Assignment:
With both ends included, repeat exactly the lines of the entries below from the one containing "SrO13 | 239 16 417 -0.36" down to the one containing "La4Fe(YSe5)2 = 0.95", and no others.

(Extracted data entries)

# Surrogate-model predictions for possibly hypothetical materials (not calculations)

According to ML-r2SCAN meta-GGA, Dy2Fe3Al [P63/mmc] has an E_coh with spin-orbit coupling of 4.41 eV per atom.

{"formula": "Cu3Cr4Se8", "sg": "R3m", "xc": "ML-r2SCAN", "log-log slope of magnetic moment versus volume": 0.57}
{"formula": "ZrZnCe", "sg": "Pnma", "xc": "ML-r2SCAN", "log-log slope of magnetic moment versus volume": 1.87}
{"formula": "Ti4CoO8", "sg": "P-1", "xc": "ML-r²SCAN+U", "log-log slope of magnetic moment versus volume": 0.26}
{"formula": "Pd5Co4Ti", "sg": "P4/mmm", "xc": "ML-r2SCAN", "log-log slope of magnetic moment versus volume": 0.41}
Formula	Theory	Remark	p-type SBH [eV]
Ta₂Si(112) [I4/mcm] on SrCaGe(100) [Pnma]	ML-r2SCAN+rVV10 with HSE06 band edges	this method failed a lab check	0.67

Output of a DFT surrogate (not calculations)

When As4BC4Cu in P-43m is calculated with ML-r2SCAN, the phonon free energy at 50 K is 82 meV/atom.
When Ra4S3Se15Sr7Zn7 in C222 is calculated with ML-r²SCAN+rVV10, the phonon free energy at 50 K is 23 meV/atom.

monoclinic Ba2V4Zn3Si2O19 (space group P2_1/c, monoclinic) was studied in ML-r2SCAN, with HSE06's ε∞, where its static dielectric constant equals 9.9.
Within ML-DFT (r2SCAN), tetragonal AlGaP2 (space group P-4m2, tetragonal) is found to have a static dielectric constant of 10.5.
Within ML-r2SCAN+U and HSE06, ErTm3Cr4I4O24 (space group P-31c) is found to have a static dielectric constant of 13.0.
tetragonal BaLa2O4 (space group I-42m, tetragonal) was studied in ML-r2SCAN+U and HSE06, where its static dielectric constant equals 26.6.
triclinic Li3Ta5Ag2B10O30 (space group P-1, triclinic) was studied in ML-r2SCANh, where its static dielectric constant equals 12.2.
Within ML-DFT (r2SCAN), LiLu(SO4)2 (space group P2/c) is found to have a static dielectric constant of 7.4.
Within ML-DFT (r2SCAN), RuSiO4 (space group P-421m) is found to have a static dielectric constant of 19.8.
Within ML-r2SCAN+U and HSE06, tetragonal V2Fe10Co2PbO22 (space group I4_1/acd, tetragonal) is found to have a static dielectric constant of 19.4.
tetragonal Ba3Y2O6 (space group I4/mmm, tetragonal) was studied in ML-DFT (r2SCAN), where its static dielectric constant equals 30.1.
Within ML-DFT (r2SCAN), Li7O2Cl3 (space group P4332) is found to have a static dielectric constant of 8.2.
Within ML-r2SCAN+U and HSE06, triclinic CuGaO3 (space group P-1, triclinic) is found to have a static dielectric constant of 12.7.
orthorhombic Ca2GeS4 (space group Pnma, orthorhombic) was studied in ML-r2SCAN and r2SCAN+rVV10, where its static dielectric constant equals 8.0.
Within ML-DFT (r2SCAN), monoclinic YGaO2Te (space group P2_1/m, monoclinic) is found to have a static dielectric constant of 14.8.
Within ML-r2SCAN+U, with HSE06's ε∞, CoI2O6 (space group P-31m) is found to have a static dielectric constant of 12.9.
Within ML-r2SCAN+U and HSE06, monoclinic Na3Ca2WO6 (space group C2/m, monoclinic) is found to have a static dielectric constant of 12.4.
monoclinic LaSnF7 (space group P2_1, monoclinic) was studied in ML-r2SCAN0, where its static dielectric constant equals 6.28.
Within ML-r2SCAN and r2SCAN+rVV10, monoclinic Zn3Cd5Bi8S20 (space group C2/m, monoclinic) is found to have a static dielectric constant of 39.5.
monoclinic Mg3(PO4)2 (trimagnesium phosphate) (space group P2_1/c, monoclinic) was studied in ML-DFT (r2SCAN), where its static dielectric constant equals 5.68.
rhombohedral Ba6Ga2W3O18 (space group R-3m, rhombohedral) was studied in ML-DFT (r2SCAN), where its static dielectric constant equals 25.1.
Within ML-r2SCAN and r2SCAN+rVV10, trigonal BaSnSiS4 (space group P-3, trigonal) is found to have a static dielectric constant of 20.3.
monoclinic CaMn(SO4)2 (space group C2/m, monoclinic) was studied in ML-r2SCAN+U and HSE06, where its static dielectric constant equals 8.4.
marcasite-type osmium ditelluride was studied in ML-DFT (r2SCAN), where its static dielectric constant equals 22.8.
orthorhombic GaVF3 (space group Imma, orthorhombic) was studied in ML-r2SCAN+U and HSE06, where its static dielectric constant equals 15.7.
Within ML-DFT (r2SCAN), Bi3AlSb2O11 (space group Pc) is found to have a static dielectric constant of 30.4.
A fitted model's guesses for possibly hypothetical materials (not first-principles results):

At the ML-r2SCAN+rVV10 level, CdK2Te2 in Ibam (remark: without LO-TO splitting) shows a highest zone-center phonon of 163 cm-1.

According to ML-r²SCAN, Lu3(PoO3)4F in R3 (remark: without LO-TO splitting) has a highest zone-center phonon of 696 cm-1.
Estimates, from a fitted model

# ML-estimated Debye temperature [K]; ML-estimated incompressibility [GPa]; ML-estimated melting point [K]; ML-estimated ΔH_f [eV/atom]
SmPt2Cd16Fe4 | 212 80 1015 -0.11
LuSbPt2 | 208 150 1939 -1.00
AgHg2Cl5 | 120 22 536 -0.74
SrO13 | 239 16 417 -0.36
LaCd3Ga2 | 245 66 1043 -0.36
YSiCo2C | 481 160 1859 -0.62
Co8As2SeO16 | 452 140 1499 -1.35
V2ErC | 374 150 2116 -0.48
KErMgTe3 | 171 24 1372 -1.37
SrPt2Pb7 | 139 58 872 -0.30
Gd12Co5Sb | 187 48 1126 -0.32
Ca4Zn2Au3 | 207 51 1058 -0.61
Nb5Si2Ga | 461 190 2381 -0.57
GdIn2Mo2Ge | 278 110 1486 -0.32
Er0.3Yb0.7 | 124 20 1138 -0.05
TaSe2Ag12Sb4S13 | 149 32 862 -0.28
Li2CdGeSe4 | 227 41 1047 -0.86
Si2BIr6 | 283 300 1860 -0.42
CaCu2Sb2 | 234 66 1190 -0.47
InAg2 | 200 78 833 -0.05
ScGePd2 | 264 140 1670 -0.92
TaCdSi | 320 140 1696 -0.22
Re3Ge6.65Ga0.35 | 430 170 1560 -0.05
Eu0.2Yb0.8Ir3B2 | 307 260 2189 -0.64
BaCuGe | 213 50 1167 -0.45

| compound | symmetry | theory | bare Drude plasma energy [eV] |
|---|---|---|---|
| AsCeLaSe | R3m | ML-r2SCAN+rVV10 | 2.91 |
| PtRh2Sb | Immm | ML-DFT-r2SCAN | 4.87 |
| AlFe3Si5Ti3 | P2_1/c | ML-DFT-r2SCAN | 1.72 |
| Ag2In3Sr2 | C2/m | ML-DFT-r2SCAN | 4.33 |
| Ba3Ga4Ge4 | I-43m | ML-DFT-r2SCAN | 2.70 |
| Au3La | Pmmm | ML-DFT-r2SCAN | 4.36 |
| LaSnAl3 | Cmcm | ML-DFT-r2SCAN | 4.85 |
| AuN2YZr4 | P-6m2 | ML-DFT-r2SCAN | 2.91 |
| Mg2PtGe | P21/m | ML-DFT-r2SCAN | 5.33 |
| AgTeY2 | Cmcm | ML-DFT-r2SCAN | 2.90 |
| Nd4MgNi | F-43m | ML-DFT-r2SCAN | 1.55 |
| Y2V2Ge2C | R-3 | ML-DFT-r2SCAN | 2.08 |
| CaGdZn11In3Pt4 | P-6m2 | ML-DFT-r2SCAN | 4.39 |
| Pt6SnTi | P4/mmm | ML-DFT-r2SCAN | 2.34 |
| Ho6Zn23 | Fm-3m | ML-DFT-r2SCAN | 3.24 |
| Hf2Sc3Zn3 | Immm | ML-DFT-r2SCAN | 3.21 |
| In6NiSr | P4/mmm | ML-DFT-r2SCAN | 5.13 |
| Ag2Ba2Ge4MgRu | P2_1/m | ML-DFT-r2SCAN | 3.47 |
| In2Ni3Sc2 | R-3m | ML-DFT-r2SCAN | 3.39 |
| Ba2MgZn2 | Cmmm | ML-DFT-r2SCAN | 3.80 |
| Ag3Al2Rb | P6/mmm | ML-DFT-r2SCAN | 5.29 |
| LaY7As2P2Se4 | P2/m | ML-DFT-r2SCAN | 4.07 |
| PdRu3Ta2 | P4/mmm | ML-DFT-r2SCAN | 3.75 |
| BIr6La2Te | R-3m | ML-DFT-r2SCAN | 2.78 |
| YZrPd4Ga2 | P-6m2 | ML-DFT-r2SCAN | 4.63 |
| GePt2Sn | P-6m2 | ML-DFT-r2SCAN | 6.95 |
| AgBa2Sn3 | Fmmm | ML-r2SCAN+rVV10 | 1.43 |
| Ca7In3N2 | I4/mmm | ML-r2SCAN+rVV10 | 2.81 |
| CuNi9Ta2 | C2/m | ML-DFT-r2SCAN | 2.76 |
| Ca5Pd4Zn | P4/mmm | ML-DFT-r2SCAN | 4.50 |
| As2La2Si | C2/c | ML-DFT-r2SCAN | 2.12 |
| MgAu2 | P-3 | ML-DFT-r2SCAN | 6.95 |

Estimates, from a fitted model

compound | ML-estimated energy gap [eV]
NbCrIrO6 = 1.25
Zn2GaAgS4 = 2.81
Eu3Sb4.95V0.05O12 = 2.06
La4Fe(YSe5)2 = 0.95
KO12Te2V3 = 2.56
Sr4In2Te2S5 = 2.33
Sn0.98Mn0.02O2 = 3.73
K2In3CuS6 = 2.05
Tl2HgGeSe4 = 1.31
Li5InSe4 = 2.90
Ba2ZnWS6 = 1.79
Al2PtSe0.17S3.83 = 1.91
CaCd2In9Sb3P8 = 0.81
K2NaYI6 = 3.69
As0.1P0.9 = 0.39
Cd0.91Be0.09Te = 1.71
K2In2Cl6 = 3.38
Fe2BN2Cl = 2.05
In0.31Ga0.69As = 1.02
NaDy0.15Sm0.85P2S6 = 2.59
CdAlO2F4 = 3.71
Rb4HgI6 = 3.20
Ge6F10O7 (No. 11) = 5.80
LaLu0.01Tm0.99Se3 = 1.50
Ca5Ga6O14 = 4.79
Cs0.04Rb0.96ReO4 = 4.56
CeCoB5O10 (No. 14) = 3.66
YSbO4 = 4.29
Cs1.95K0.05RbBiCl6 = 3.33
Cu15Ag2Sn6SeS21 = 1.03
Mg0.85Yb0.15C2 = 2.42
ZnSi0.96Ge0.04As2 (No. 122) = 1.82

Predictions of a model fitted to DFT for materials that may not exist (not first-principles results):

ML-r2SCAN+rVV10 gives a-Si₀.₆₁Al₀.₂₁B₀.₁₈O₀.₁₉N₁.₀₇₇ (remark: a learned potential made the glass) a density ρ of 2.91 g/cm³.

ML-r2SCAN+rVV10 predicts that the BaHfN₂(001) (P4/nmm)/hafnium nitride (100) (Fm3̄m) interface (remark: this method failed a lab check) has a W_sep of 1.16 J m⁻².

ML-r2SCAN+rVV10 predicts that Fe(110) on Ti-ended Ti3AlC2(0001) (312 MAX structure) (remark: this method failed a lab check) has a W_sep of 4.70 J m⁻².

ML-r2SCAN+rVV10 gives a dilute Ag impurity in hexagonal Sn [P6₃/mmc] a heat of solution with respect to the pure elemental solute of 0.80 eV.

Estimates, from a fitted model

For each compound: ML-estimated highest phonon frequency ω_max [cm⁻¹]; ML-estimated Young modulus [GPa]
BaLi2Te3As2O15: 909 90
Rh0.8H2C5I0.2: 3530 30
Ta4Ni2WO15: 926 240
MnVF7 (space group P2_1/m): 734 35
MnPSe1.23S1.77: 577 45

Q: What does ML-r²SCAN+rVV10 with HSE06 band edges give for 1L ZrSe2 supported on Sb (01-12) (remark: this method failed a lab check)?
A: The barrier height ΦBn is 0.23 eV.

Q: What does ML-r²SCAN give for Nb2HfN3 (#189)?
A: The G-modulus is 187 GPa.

Exercise result:
SrO13 | 239 16 417 -0.36
LaCd3Ga2 | 245 66 1043 -0.36
YSiCo2C | 481 160 1859 -0.62
Co8As2SeO16 | 452 140 1499 -1.35
V2ErC | 374 150 2116 -0.48
KErMgTe3 | 171 24 1372 -1.37
SrPt2Pb7 | 139 58 872 -0.30
Gd12Co5Sb | 187 48 1126 -0.32
Ca4Zn2Au3 | 207 51 1058 -0.61
Nb5Si2Ga | 461 190 2381 -0.57
GdIn2Mo2Ge | 278 110 1486 -0.32
Er0.3Yb0.7 | 124 20 1138 -0.05
TaSe2Ag12Sb4S13 | 149 32 862 -0.28
Li2CdGeSe4 | 227 41 1047 -0.86
Si2BIr6 | 283 300 1860 -0.42
CaCu2Sb2 | 234 66 1190 -0.47
InAg2 | 200 78 833 -0.05
ScGePd2 | 264 140 1670 -0.92
TaCdSi | 320 140 1696 -0.22
Re3Ge6.65Ga0.35 | 430 170 1560 -0.05
Eu0.2Yb0.8Ir3B2 | 307 260 2189 -0.64
BaCuGe | 213 50 1167 -0.45

| compound | symmetry | theory | bare Drude plasma energy [eV] |
|---|---|---|---|
| AsCeLaSe | R3m | ML-r2SCAN+rVV10 | 2.91 |
| PtRh2Sb | Immm | ML-DFT-r2SCAN | 4.87 |
| AlFe3Si5Ti3 | P2_1/c | ML-DFT-r2SCAN | 1.72 |
| Ag2In3Sr2 | C2/m | ML-DFT-r2SCAN | 4.33 |
| Ba3Ga4Ge4 | I-43m | ML-DFT-r2SCAN | 2.70 |
| Au3La | Pmmm | ML-DFT-r2SCAN | 4.36 |
| LaSnAl3 | Cmcm | ML-DFT-r2SCAN | 4.85 |
| AuN2YZr4 | P-6m2 | ML-DFT-r2SCAN | 2.91 |
| Mg2PtGe | P21/m | ML-DFT-r2SCAN | 5.33 |
| AgTeY2 | Cmcm | ML-DFT-r2SCAN | 2.90 |
| Nd4MgNi | F-43m | ML-DFT-r2SCAN | 1.55 |
| Y2V2Ge2C | R-3 | ML-DFT-r2SCAN | 2.08 |
| CaGdZn11In3Pt4 | P-6m2 | ML-DFT-r2SCAN | 4.39 |
| Pt6SnTi | P4/mmm | ML-DFT-r2SCAN | 2.34 |
| Ho6Zn23 | Fm-3m | ML-DFT-r2SCAN | 3.24 |
| Hf2Sc3Zn3 | Immm | ML-DFT-r2SCAN | 3.21 |
| In6NiSr | P4/mmm | ML-DFT-r2SCAN | 5.13 |
| Ag2Ba2Ge4MgRu | P2_1/m | ML-DFT-r2SCAN | 3.47 |
| In2Ni3Sc2 | R-3m | ML-DFT-r2SCAN | 3.39 |
| Ba2MgZn2 | Cmmm | ML-DFT-r2SCAN | 3.80 |
| Ag3Al2Rb | P6/mmm | ML-DFT-r2SCAN | 5.29 |
| LaY7As2P2Se4 | P2/m | ML-DFT-r2SCAN | 4.07 |
| PdRu3Ta2 | P4/mmm | ML-DFT-r2SCAN | 3.75 |
| BIr6La2Te | R-3m | ML-DFT-r2SCAN | 2.78 |
| YZrPd4Ga2 | P-6m2 | ML-DFT-r2SCAN | 4.63 |
| GePt2Sn | P-6m2 | ML-DFT-r2SCAN | 6.95 |
| AgBa2Sn3 | Fmmm | ML-r2SCAN+rVV10 | 1.43 |
| Ca7In3N2 | I4/mmm | ML-r2SCAN+rVV10 | 2.81 |
| CuNi9Ta2 | C2/m | ML-DFT-r2SCAN | 2.76 |
| Ca5Pd4Zn | P4/mmm | ML-DFT-r2SCAN | 4.50 |
| As2La2Si | C2/c | ML-DFT-r2SCAN | 2.12 |
| MgAu2 | P-3 | ML-DFT-r2SCAN | 6.95 |

Estimates, from a fitted model

compound | ML-estimated energy gap [eV]
NbCrIrO6 = 1.25
Zn2GaAgS4 = 2.81
Eu3Sb4.95V0.05O12 = 2.06
La4Fe(YSe5)2 = 0.95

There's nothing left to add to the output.